**Exercise brief**
Print the first line of the data below and every one after it, through the line containing "states/eV per atom", exactly as written.

**Recorded data**
First-principles data

Crystal, Space group, System, Theory, Remark, Result
MgCd₂SSe₂, Immm, "neutral Mg vacancy, 30-site supercell, all Δμ = 0 relative to the elemental phases", r²SCAN+D4, doubtful: it includes the strain energy of another functional's geometry, formation energy 4.52 eV
LaSbP₂, Cm, "(010) face, 11.9 Å thin film", PBEsol+D3(BJ), -, EA 4.25 eV
Sr₂Hf₃S₈, C2/m, "substitutional P on the S site (site 2 of 3), 1 out of 16", M05-2X, -, calculated largest energy gap near the Fermi level 3.787 eV; calculated HOMO-LUMO gap 3.787 eV; M_tot per cell 1 μ_B; maximum spin magnetic moment on a single atom 0.363 μ_B
NbWTi₂O₈, Cmm2, -, PBEsol+DMFT, -, largest paramagnetic-state d-shell local moment at long times 0.159 μ_B; largest instantaneous d-shell magnetic moment 1.409 μ_B
Hf4MoGe3, I4/mcm, "(101) surface, 9.3 Å film", DFT-HSE06, -, calculated band gap 0.00 eV
Mn₄CrO₈, C2/m, "substitutional Ni on the Mn site (site 2 of 3), 1 out of 8", HSE12s, not the ground state, M_tot per cell 33 μ_B; maximum spin magnetic moment on a single atom 4.394 μ_B
Ni₄Au₂CuAgPb₈, C2/m, -, MACE-MPA-0 (machine-learned potential), -, mean atomic volume 22.2 A^3/atom
Ba₂Mg₄Sn₃Bi, P4̄m2, "neutral Sn vacancy (5-fold site), calculated in a cell of 30 atoms", DFT-PBEsol, doubtful, density of states within about 0.4 eV of the Fermi energy 0.322 states/eV per atom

bare amorphous InGaZnO$_4$ substrate, Zn atom (in CH3Zn; bonded to C, and to 2 O of the surface) of reacted ZnMe2 (split into CH3Zn (on O) and CH3 (on In)), adsorption density 0.86 nm⁻² by HSE06 ΔSCF on r2SCAN+rVV10 geometries (remark: its lab check passed, but had no case like this; one small patch, and a learned potential made the glass; its calibration, in a metal, may not carry over; other products may be lower) -> E$_B$(Zn 2p3/2) (adsorbate-free surface E$_{vac}$ = 0, calibrated to one experimental line) 1027.38 eV
hydroxylated (0001) surface of wurtzite ZnO with 5.6 bridging OH groups per nm², surface Zn atom (bonded to 4 O; 1.2 Å below the adsorbate-free surface's top heavy atom; one of 3 alike) beside reacted AlMe2Cl (split into C2H6Al (on O) and Cl (on Zn)), adsorption density 0.92 nm⁻² by HSE06 ΔSCF on r2SCAN+rVV10 geometries (remark: its lab check passed, but had no case like this; the slab has an unscreened polarization field; the slab's own field lowers the top's lines by roughly 0.2 eV against the substrate's; its calibration, in a metal, may not carry over; other products may be lower) -> E$_B$(Zn 2p3/2) (adsorbate-free surface E$_{vac}$ = 0, calibrated to one experimental line) 1024.60 eV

Calculated properties

We ran PET-OMat-S (machine-learned potential) on HoAs (Fm-3m) (-1.5% biaxial strain in the (110) plane) (remark: not the ground state) and found that its total energy per atom referenced to zero strain is 5.529 meV per atom and its mean in-plane stress σ∥ (positive = tensile) is -2.475 GPa.

When MoWN₂ (Imm2) (+0.5% uniaxial strain parallel to [100]) is calculated with DFT (r2SCAN), the total energy per atom referenced to zero strain is 0.410 meV per atom and the longitudinal stress in uniaxial tension (+) or compression (−) is 2.585 GPa.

**Result**
First-principles data

Crystal, Space group, System, Theory, Remark, Result
MgCd₂SSe₂, Immm, "neutral Mg vacancy, 30-site supercell, all Δμ = 0 relative to the elemental phases", r²SCAN+D4, doubtful: it includes the strain energy of another functional's geometry, formation energy 4.52 eV
LaSbP₂, Cm, "(010) face, 11.9 Å thin film", PBEsol+D3(BJ), -, EA 4.25 eV
Sr₂Hf₃S₈, C2/m, "substitutional P on the S site (site 2 of 3), 1 out of 16", M05-2X, -, calculated largest energy gap near the Fermi level 3.787 eV; calculated HOMO-LUMO gap 3.787 eV; M_tot per cell 1 μ_B; maximum spin magnetic moment on a single atom 0.363 μ_B
NbWTi₂O₈, Cmm2, -, PBEsol+DMFT, -, largest paramagnetic-state d-shell local moment at long times 0.159 μ_B; largest instantaneous d-shell magnetic moment 1.409 μ_B
Hf4MoGe3, I4/mcm, "(101) surface, 9.3 Å film", DFT-HSE06, -, calculated band gap 0.00 eV
Mn₄CrO₈, C2/m, "substitutional Ni on the Mn site (site 2 of 3), 1 out of 8", HSE12s, not the ground state, M_tot per cell 33 μ_B; maximum spin magnetic moment on a single atom 4.394 μ_B
Ni₄Au₂CuAgPb₈, C2/m, -, MACE-MPA-0 (machine-learned potential), -, mean atomic volume 22.2 A^3/atom
Ba₂Mg₄Sn₃Bi, P4̄m2, "neutral Sn vacancy (5-fold site), calculated in a cell of 30 atoms", DFT-PBEsol, doubtful, density of states within about 0.4 eV of the Fermi energy 0.322 states/eV per atom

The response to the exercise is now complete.